→ Aim of the exercise: In the entries that follow, how many lines include the string "PBEsol"? The answer is the number only.

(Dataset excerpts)
Q: What does r²SCAN give for Sr substituting for Rb in Rb2HgSnTe4 (I-42m) (1 in 8) (remark: doubtful: it includes the strain energy of another functional's geometry)?
A: The substitution energy is -0.70 eV.

Task: estimate the GGA-PBEsol result for a neutral Ca vacancy (site 2 of 2) in monoclinic calcium manganese tantalum oxide (Ca2MnTaO6) (P21/m, #11) (40-atom simulation cell).
Answer: density of states within about 0.4 eV of the Fermi level 0.144 states/eV per atom, spin polarisation near the Fermi level 71.17 %, net spin moment of the cell 14 μB and largest spin moment on one atom 2.985 μB

Task: estimate the r2SCAN+D3(BJ)-ATM+SOC result for a two-dimensional structure of monoclinic IrPS3Se (C2/m, #12) (1L nanosheet).
Answer: ionization energy 5.83 eV

Task: estimate the r2SCAN+rVV10 result for cubic BaZrO3.
Answer: computed widest gap near the Fermi level 3.738 eV and computed gap between filled and empty levels 3.738 eV
In experiments on BaZrO3 (Pm-3m), the band gap is 5.3 eV (cubic perovskite).

Task: estimate the PET-MAD-S 1.6 (machine-learned potential) result for a (0 1 0) slab of orthorhombic barium calcium fluoride (Ba2CaF6) (Immm, #71) (11.9 Å slab).
Answer: surface energy 1.33 J/m2

Q: What does HSE give for monoclinic Bi3Sb2Se (C2/m, #12)?
A: The volume is 30.4 Å³/atom.

Task: estimate the r²SCAN result for a neutral Hf vacancy in MnHfF6 (Fm-3m) (32-atom cell).
Answer: net spin moment of the cell 16 μB and largest spin moment on one atom 4.207 μB

Task: estimate the r²SCAN result for Si substituting for Ga (site 1 of 3) in monoclinic In3Ga3P5As (Pm, #6) (sublattice concentration 1/6).
Answer: lattice constant a 7.010 Å, lattice constant b 4.047 Å, lattice constant c 9.876 Å, mean distance from the doped site to its 4 nearest neighbours 2.356 Å and change in volume per atom -0.063 %

Task: estimate the PBEsol+D3(BJ) result for a two-dimensional structure of trigonal SbTeCl (P3m1, #156) (number of layers: 2).
Answer: mean electron effective mass 0.17 m_e

Task: estimate the HISS result for orthorhombic Tl2PdFBr3 (Amm2, #38) (remark: doubtful).
Answer: computed widest gap near the Fermi level 2.068 eV

Task: estimate the HSE06+D3 result for a two-dimensional structure of monoclinic BiSb3Se4Te2 (Cm, #8) (1L nanosheet) (remark: doubtful).
Answer: electron affinity 4.54 eV

Task: estimate the PET-OMat-S+D3(BJ) (machine-learned potential) result for a sheet of GaAlS3 (Cmc21) (2 layers).
Answer: cleavage energy 0.33 J/m2

Task: estimate the r²SCAN result for a neutral P-on-In antisite (4-fold site) in In2Al2N3P (P3m1) (32-atom cell).
Answer: mean outward shift of the defect site's first shell of neighbours 0.145 Å and largest shift of a host atom 0.490 Å

Task: estimate the HSE12s result for Cr substituting for Si (9-fold site) in trigonal platinum silicide (Pt2Si) (P31m, #157) (sublattice concentration 1/9).
Answer: density of states within about 0.4 eV of the Fermi level 0.204 states/eV per atom, spin polarisation near the Fermi level 8.31 %, net spin moment of the cell 3.267 μB and largest spin moment on one atom 3.223 μB

Q: What does v2-sregTM give for monoclinic SbAsAg2Se4 (P2/m, #10)?
A: The density of states within about 0.4 eV of the Fermi level is 0.155 states/eV per atom.

Q: What does HSE give for Bi substituting for Se in orthorhombic Cd3Se2Te (Imm2, #44) (sublattice concentration 1/10) (remark: doubtful: it includes the strain energy of another functional's geometry)?
A: The substitution energy is 2.88 eV.

Q: What does HSE give for Be substituting for As in cubic Cu3AsS4 (P-43m, #215) (sublattice concentration 1/4)?
A: The density of states within about 0.4 eV of the Fermi level is 0.368 states/eV per atom.

Task: estimate the r2SCAN+D3(BJ)-ATM result for rhombohedral gold indium antimonide (Au3In3Sb) (R-3, #148) (remark: doubtful: it includes the strain energy of another functional's geometry).
Answer: formation energy -0.11 eV/atom

Task: estimate the HSE result for the rhombohedral Ba-Sr-Ni compound Ba6Sr8Ni (11-20) surface (R-3, #148) (11.3 Å slab).
Answer: work function 2.36 eV

Q: What does WC give for the hexagonal Mg-Cu-Ga compound MgCu3Ga2 (10-10) surface (P63/mmc, #194) (10.8 Å slab)?
A: The density of states within about 0.2 eV of the Fermi level is 0.298 states/eV per atom.

Q: What does GGA-PBEsol give for Ta substituting for Hf (site 4 of 4) in trigonal Hf4ZrS2Se8 (P3m1, #156) (sublattice concentration 1/12) (remark: doubtful: the moment doesn't fit the electron count, so bands are partly filled on this k-mesh)?
A: The net spin moment of the cell is 0.594 μB and the largest spin moment on one atom is 0.338 μB.

Task: estimate the r²SCAN result for rhombohedral Fe-Pt-Ni compound Fe4PtNi3 (R3m, #160).
Answer: net magnetic moment 1.77 μB/atom

Q: What does HSE give for triclinic Pd10SeS (P-1, #2)?
A: The volume is 15.1 Å³/atom.

Q: What does r²SCAN give for the orthorhombic Ba-Sr compound Ba3Sr (0 0 1) surface (Cmcm, #63) (3.4 Å slab)?
A: The surface energy is 0.38 J/m2.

→ Exercise response: 3